What to work on
Find the word "Pbcn" in the material below and gather every line that contains it.

Input for this task
{"compound": "V₂MgRh₃", "space_group": "Cmmm, #65", "method": "ML-DFT-r2SCAN", "ΘD [K]": 438}
{"compound": "Ca₄CdO₅", "space_group": "I4/m, #87", "method": "ML-DFT-r2SCAN", "ΘD [K]": 573}
{"compound": "Ca₂ThNbNi₃Ge₃", "space_group": "P2₁/m, #11", "method": "ML-DFT-r2SCAN", "ΘD [K]": 308}
{"compound": "Y₉Er₄Co₃Ag₁₆", "space_group": "R3̄m, #166", "method": "ML-DFT-r2SCAN", "ΘD [K]": 219}
{"compound": "NbNiSn", "space_group": "F4̄3m, #216", "method": "ML-DFT-r2SCAN", "ΘD [K]": 350}
{"compound": "Mg₄PdAl", "space_group": "Amm2, #38", "method": "ML-DFT-r2SCAN", "ΘD [K]": 367}
{"compound": "AlGa₂Ir₈Pt₄Au₃", "space_group": "P4mm, #99", "method": "ML-DFT-r2SCAN", "ΘD [K]": 286}
{"compound": "CoFe3(PO4)4", "space_group": "Pm", "method": "ML-r2SCAN+U", "ΘD [K]": 547}
{"compound": "Zr₃AlB₄", "space_group": "Amm2, #38", "method": "ML-DFT-r2SCAN", "ΘD [K]": 738}
{"compound": "Au₆In₂Si", "space_group": "Pm, #6", "method": "ML-DFT-r2SCAN", "ΘD [K]": 145}
{"compound": "Hf₄Pd₇PtO₂₄", "space_group": "Pbcn, #60", "method": "ML-DFT-r2SCAN", "ΘD [K]": 498}
{"compound": "SrPd₃Zn₂", "space_group": "P6/mmm, #191", "method": "ML-DFT-r2SCAN", "ΘD [K]": 311}
{"compound": "ZnZrNi2Bi2", "space_group": "I-42d", "method": "ML-DFT-r2SCAN", "ΘD [K]": 285}
{"compound": "UCo₄Sn", "space_group": "P1, #1", "method": "ML-DFT-r2SCAN", "ΘD [K]": 266}
{"compound": "EuBa₅In₃", "space_group": "Cmcm, #63", "method": "ML-DFT-r2SCAN", "ΘD [K]": 124}
{"compound": "Al₂(FPO₃)₃", "space_group": "P6₃/m, #176", "method": "ML-DFT-r2SCAN", "ΘD [K]": 517}
{"compound": "CaMn₃Sb₅", "space_group": "P6/mmm, #191", "method": "ML-r2SCAN+rVV10", "ΘD [K]": 211}
{"compound": "Sc₃In₂Sn", "space_group": "Cmmm, #65", "method": "ML-DFT-r2SCAN", "ΘD [K]": 303}
{"compound": "Ba₂InSbS₅", "space_group": "Cmc2₁, #36", "method": "ML-r2SCAN+rVV10", "ΘD [K]": 246}
{"compound": "SnC₂S₄N₃", "space_group": "Cc, #9", "method": "ML-r2SCAN+rVV10", "ΘD [K]": 195}
{"compound": "TiOsBe₂", "space_group": "Fm3̄m, #225", "method": "ML-DFT-r2SCAN", "ΘD [K]": 382}
{"compound": "Nb₄RhPd₃", "space_group": "Pm, #6", "method": "ML-DFT-r2SCAN", "ΘD [K]": 332}
{"compound": "Ni₃Al₂", "space_group": "C2/c, #15", "method": "ML-DFT-r2SCAN", "ΘD [K]": 507}
{"compound": "V₄SiN₂As", "space_group": "I4/mmm, #139", "method": "ML-DFT-r2SCAN", "ΘD [K]": 584}
{"compound": "AlGe₄B₉IrPt₁₂", "space_group": "Pma2, #28", "method": "ML-DFT-r2SCAN", "ΘD [K]": 343}
{"compound": "Ta₂MnAl₃", "space_group": "P6₃/mmc, #194", "method": "ML-DFT-r2SCAN", "ΘD [K]": 483}
{"compound": "manganese(II) niobate (MnNb₂O₆)", "space_group": "Pbcn, #60", "method": "ML-r2SCAN+U", "ΘD [K]": 514}
{"compound": "HfRuZnGa", "space_group": "F4̄3m, #216", "method": "ML-DFT-r2SCAN", "ΘD [K]": 231}
{"compound": "Ba6Zn14Pt12Au7", "space_group": "R-3", "method": "ML-DFT-r2SCAN", "ΘD [K]": 177}
{"compound": "Ba4Hf3AsS7", "space_group": "P3", "method": "ML-r2SCAN+rVV10", "ΘD [K]": 273}
{"compound": "AgAlF₆", "space_group": "Fm3̄m, #225", "method": "ML-r2SCAN+U", "ΘD [K]": 496}
{"compound": "Mn₂As₅", "space_group": "P4/mbm, #127", "method": "ML-DFT-r2SCAN", "ΘD [K]": 324}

Task output
{"compound": "Hf₄Pd₇PtO₂₄", "space_group": "Pbcn, #60", "method": "ML-DFT-r2SCAN", "ΘD [K]": 498}
{"compound": "manganese(II) niobate (MnNb₂O₆)", "space_group": "Pbcn, #60", "method": "ML-r2SCAN+U", "ΘD [K]": 514}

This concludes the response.